### Aim of the task
Starting at the line that contains "dNN(Mg–In) 2.93 Å" and ending at the line that contains "589 nm 1.80", the lines below are to be given again exactly, with nothing added.

### Stored data
--*--

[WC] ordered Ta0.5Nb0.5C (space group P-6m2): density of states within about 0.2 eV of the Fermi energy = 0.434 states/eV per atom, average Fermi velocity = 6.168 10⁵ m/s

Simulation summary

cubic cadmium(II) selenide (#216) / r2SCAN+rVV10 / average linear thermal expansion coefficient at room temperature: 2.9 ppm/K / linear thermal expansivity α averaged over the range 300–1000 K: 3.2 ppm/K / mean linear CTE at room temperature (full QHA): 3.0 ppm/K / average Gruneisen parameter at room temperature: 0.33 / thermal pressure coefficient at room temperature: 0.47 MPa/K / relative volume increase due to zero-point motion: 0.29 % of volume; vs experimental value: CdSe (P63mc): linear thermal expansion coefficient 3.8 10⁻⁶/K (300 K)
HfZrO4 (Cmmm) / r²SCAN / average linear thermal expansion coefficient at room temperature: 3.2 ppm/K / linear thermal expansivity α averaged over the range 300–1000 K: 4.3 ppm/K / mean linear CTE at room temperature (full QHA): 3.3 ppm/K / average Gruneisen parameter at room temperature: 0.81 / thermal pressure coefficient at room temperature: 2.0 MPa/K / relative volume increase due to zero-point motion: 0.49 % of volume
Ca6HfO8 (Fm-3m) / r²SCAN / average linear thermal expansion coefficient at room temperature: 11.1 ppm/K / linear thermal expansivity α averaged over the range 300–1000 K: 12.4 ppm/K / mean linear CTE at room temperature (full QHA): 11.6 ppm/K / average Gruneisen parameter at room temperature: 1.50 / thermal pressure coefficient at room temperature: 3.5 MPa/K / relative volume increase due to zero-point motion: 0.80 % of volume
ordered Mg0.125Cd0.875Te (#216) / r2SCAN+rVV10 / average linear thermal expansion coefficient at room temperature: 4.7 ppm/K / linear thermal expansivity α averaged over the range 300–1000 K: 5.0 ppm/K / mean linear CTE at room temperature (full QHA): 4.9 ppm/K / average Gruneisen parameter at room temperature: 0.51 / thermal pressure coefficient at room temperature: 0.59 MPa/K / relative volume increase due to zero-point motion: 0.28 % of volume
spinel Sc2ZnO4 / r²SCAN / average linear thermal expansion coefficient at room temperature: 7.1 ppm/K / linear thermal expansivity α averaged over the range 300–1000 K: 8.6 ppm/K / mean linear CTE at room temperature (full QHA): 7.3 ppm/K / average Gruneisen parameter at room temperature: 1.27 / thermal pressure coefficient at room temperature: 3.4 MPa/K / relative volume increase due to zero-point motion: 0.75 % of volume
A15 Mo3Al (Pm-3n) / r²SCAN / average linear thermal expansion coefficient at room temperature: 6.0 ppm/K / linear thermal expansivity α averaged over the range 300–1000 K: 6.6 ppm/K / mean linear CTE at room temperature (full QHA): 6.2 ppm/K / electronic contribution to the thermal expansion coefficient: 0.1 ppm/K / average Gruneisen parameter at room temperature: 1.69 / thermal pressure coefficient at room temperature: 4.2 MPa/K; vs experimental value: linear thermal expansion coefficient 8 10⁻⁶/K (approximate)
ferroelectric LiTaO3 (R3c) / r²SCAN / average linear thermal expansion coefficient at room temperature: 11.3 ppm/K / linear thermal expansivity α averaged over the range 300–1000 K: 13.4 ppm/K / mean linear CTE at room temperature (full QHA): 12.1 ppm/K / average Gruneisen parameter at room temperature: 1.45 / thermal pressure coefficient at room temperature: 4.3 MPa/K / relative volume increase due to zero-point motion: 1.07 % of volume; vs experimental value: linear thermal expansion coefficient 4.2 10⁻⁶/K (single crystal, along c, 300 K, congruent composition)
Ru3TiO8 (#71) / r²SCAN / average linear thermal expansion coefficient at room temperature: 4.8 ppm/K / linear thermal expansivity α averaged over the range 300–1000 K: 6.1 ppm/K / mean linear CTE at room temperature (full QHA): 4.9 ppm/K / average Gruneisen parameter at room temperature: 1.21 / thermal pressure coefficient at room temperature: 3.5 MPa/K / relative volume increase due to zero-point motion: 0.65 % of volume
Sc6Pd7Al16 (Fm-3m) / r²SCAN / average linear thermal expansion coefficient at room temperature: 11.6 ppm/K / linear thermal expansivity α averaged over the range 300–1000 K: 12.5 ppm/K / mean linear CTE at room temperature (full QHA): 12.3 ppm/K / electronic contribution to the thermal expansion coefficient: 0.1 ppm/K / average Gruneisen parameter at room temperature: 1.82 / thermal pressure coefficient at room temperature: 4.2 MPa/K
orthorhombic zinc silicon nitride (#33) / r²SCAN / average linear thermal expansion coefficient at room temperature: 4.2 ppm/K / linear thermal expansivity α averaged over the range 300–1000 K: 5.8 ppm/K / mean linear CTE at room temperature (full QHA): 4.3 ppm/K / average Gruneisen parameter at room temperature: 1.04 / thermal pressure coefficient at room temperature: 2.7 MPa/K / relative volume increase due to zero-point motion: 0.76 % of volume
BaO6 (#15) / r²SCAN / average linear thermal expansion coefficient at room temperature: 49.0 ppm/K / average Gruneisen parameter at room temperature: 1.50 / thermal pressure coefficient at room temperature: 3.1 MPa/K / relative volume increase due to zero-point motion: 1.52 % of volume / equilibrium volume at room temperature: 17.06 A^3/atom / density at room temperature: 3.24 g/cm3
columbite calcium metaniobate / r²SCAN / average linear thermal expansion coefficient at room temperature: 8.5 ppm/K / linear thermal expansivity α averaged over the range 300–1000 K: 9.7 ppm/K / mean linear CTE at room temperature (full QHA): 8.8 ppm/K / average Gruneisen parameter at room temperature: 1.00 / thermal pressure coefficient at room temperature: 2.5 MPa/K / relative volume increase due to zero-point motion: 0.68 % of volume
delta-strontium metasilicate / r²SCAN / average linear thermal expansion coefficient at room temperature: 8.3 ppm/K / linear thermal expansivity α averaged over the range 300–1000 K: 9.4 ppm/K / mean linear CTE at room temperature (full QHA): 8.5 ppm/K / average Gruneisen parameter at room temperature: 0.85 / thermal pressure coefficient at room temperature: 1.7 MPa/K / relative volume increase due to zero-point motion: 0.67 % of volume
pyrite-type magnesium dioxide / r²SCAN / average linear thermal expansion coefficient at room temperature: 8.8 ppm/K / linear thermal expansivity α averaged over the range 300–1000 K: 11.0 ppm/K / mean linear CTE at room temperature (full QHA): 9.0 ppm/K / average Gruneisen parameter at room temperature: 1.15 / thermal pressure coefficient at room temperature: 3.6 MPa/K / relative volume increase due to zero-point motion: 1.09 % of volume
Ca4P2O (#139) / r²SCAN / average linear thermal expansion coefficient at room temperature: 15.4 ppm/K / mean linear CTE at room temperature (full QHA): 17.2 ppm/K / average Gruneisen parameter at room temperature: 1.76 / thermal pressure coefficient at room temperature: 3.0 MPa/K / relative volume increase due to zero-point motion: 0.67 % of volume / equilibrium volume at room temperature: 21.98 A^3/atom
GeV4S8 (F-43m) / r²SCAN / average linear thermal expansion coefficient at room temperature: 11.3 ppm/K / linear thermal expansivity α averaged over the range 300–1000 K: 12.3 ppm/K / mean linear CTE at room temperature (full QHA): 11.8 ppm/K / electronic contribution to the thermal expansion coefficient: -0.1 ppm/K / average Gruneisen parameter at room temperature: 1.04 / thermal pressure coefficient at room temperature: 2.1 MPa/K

--*--

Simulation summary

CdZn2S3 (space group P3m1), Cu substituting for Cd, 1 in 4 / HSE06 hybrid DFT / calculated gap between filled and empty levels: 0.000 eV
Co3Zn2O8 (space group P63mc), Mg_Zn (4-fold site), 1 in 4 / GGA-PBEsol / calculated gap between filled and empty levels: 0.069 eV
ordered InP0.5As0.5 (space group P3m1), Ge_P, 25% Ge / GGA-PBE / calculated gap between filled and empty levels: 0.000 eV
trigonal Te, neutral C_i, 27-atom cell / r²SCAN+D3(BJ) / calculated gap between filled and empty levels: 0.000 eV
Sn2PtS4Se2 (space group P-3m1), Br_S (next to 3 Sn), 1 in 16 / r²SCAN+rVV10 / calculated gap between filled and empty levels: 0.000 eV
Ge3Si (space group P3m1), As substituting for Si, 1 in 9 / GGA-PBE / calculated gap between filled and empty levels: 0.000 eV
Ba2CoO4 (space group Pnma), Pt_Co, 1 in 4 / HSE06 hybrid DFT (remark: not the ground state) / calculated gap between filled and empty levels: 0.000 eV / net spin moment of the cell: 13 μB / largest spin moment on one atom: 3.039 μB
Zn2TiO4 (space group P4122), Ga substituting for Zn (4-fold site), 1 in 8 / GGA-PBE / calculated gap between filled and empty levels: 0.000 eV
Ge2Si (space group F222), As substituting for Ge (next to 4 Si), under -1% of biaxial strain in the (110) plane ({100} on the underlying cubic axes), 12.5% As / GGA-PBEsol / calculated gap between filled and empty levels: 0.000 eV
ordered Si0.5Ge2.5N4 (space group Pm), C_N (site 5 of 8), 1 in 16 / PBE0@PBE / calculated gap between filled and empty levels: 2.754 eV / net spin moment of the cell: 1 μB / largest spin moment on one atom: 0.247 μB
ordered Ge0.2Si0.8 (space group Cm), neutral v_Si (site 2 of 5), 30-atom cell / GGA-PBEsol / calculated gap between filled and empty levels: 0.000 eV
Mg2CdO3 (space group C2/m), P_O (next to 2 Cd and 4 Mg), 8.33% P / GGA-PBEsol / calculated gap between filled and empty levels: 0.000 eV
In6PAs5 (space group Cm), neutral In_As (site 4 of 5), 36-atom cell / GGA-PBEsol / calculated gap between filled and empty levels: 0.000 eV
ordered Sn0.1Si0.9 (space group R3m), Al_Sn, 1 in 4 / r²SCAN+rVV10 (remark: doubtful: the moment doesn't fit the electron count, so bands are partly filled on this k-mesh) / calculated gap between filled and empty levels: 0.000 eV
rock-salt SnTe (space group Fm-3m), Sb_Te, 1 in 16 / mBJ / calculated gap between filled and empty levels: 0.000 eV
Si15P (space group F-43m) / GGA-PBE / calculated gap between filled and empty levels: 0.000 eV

--*--

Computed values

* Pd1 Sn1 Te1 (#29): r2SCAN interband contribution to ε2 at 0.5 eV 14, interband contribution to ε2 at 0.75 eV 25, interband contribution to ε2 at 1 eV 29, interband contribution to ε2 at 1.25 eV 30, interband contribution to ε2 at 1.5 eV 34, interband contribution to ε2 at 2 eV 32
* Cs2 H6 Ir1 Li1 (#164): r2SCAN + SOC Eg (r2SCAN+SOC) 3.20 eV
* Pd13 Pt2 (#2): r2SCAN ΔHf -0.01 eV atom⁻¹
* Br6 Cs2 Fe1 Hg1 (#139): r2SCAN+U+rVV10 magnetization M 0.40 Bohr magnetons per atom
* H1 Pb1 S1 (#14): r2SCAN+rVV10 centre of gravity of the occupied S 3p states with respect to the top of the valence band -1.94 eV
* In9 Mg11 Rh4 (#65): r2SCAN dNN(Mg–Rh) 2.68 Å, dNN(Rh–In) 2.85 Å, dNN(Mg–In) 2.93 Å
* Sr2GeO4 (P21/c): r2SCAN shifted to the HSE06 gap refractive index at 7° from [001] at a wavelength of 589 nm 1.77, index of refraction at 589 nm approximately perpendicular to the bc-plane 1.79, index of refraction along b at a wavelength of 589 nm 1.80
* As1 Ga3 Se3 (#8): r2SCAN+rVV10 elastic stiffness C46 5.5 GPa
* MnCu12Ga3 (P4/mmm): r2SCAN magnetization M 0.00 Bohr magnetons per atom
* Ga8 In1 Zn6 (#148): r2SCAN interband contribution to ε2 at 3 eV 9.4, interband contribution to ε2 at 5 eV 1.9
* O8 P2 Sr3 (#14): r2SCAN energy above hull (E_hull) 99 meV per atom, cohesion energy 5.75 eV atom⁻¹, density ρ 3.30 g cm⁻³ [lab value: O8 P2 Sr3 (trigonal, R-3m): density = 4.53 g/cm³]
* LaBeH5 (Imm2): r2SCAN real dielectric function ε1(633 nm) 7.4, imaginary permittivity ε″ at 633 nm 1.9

--*--

### Expected answer
* In9 Mg11 Rh4 (#65): r2SCAN dNN(Mg–Rh) 2.68 Å, dNN(Rh–In) 2.85 Å, dNN(Mg–In) 2.93 Å
* Sr2GeO4 (P21/c): r2SCAN shifted to the HSE06 gap refractive index at 7° from [001] at a wavelength of 589 nm 1.77, index of refraction at 589 nm approximately perpendicular to the bc-plane 1.79, index of refraction along b at a wavelength of 589 nm 1.80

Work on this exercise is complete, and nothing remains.